## TASK
Retype verbatim the lines of the listing, from the very first through the line with "BeCN2 & P-1".

## STORED DATA

ML estimates for known or invented materials (not simulated directly)

Crystal & Symmetry & Case & Theory & Remark & Result \\
\hline
ScNbN2 & P4/mmm & (212) slab & ML-r²SCAN & - & hydrogen adsorption energy calculated with the r²SCAN functional -0.30 eV \\
NaSrAs & Pnma & - & ML-r²SCAN & - & high-frequency dielectric constant ε∞ (r2SCAN) 7.10 \\
Bi3Cd2Br4 & P3 & - & ML-HSE06 & - & estimated electronic band gap 0.86 eV \\
amorphous P15In85 & - & - & ML-r2SCAN+rVV10 & a learned potential made the glass & formation energy per atom 0.00 eV/atom \\
Rb2Se(110) on a Ca4As2O(001) substrate & - & - & ML-r2SCAN+rVV10 & this method failed a lab check & work of interfacial separation 0.57 J m-2 \\
amorphous Al0.38Si0.33Y0.29O1.67 & - & - & ML-r²SCAN & a learned potential made the glass & formation energy per atom -3.27 eV/atom \\
Nb2VGa6PdPt2 & Cm & - & ML-r²SCAN & without LO-TO splitting & highest-frequency Γ mode without LO–TO splitting 275 cm^-1 \\
MoOs & Pmma & (001) slab & ML-r²SCAN & - & oxygen adsorption energy calculated with the r²SCAN functional -1.20 eV \\
SrPd6Ag6 & Immm & - & ML-r²SCAN & - & Drude plasma energy ħΩ_p 4.48 eV \\
β-In0.25Ga1.75O3/β-In0.5Ga1.5O3 on β-Ga2O3(001) & - & - & an ML model of a dielectric-dependent hybrid with spin–orbit coupling & this method failed a lab check & VBO (first layer − the second layer) -0.12 eV \\
Ag2Nb3S6 & Cmc21 & - & ML-r2SCAN, quasi-harmonic to first order & - & αV/3 at 300 K (r2SCAN) 11.4 10⁻⁶/K \\
BeCN2 & P-1 & - & ML-r²SCAN & - & ΔEf -0.48 eV/atom \\
ZrScGeC & P63mc & (20-21) slab & ML-r²SCAN & - & surface energy σ 1.68 J m-2 \\
TaZnGa2 & Cmmm & Ga vacancy hopping, path: the easiest & ML-r2SCAN on a learned potential's paths & - & migration energy barrier 0.74 eV \\
AuGa4Sb & C2/m & - & ML-r²SCAN & - & Drude plasma energy ħΩ_p 5.73 eV \\
amorphous As0.18Sb0.74B0.03S0.05 & - & - & ML-r2SCAN with HSE06's shift & a learned potential made the glass; this method failed a lab check & estimated Tauc gap 0.28 eV \\
La2Ge3PbI6F40 & P-1 & - & ML-r2SCAN and r2SCAN+rVV10 & - & optical dielectric constant 2.50 \\
amorphous Zn92Ti8 oxide & - & - & ML-r²SCAN & a learned potential made the glass & static k value 13.4 \\
K3La3GeTe3S5 & R3m & F_S & ML-r2SCAN+rVV10 with HSE06 band edges & further charges may be stable & (+/0) thermodynamic transition level above the valence band edge 1.11 eV \\
amorphous silicon strontium magnesium oxynitride (Sr/(Si+Sr+Mg) = 0.08, Mg/(Si+Sr+Mg) = 0.05, N/(N+O) = 0.14) & - & - & an ML model of a learned potential & - & mass density 2.58 g cm⁻³ \\
Sr4ScTaO8 & C2 & (31-1) slab, from the bulk band edges & ML-r2SCAN+U & - & ionisation energy 4.75 eV \\
YMnIn5 & P4/mmm & - & ML-r²SCAN & - & Drude plasma energy ħΩ_p 4.15 eV \\
OsAl gate electrode on Al2O3 & - & - & ML-r²SCAN & a learned potential made the glass; this method failed a lab check & effective work function 3.94 eV \\
Ta3Ru4Co5Ge4 & R3m & - & ML-r²SCAN & - & shear modulus 98 GPa \\
amorphous SiO2/HfO2 gate stack with 50% Dy–50% Mo oxide dipole layer & - & - & ML-r²SCAN & a learned potential made the glass; this method failed a lab check; the HfO2 is largely crystalline & threshold voltage shift ΔVth -0.237 V \\
K4CuAgAs2 & C2/m & at 300 K & ML-r2SCAN+rVV10 & - & lattice thermal conductivity κ_pure of isotopically pure material 1.28 W m-1 K-1 \\
amorphous Se42Nb33Ti25 oxide & - & - & ML-r2SCAN with HSE06's shift & a learned potential made the glass; this method failed a lab check & estimated Tauc gap 3.98 eV \\
AlSb/Al0.5625Ga0.4375Sb interface, coherently strained to (001)-oriented InP & - & - & ML-HSE06 with spin–orbit coupling & this method failed a lab check & CBO (second layer − the first layer) 0.05 eV \\
SrSn0.5Ti0.5O3/LaGa0.25Sc0.75O3 interface, coherently strained to (001)-oriented BaHf0.25Ti0.75O3 & - & - & an ML model of a dielectric-dependent hybrid with spin–orbit coupling & this method failed a lab check & CBO (second layer − the first layer) 1.55 eV \\
Mg3(BO3)2 & Pnnm & B_i, at the chemical potential limit most favorable to the defect & ML-r2SCAN with HSE06 band edges & further charges may be stable & defect formation energy with EF halfway between the VBM and CBM 4.63 eV \\
CrPd2Pt2 & P21/c & - & ML-r²SCAN & - & ΔEf -0.20 eV/atom \\
ZrTe2(0001) on a Cu2ZnSnS4(100) substrate & - & - & ML-r2SCAN+rVV10 with HSE06 band edges & this method failed a lab check & Schottky barrier Φn 0.27 eV \\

## ANSWER SPACE
ML estimates for known or invented materials (not simulated directly)

Crystal & Symmetry & Case & Theory & Remark & Result \\
\hline
ScNbN2 & P4/mmm & (212) slab & ML-r²SCAN & - & hydrogen adsorption energy calculated with the r²SCAN functional -0.30 eV \\
NaSrAs & Pnma & - & ML-r²SCAN & - & high-frequency dielectric constant ε∞ (r2SCAN) 7.10 \\
Bi3Cd2Br4 & P3 & - & ML-HSE06 & - & estimated electronic band gap 0.86 eV \\
amorphous P15In85 & - & - & ML-r2SCAN+rVV10 & a learned potential made the glass & formation energy per atom 0.00 eV/atom \\
Rb2Se(110) on a Ca4As2O(001) substrate & - & - & ML-r2SCAN+rVV10 & this method failed a lab check & work of interfacial separation 0.57 J m-2 \\
amorphous Al0.38Si0.33Y0.29O1.67 & - & - & ML-r²SCAN & a learned potential made the glass & formation energy per atom -3.27 eV/atom \\
Nb2VGa6PdPt2 & Cm & - & ML-r²SCAN & without LO-TO splitting & highest-frequency Γ mode without LO–TO splitting 275 cm^-1 \\
MoOs & Pmma & (001) slab & ML-r²SCAN & - & oxygen adsorption energy calculated with the r²SCAN functional -1.20 eV \\
SrPd6Ag6 & Immm & - & ML-r²SCAN & - & Drude plasma energy ħΩ_p 4.48 eV \\
β-In0.25Ga1.75O3/β-In0.5Ga1.5O3 on β-Ga2O3(001) & - & - & an ML model of a dielectric-dependent hybrid with spin–orbit coupling & this method failed a lab check & VBO (first layer − the second layer) -0.12 eV \\
Ag2Nb3S6 & Cmc21 & - & ML-r2SCAN, quasi-harmonic to first order & - & αV/3 at 300 K (r2SCAN) 11.4 10⁻⁶/K \\
BeCN2 & P-1 & - & ML-r²SCAN & - & ΔEf -0.48 eV/atom \\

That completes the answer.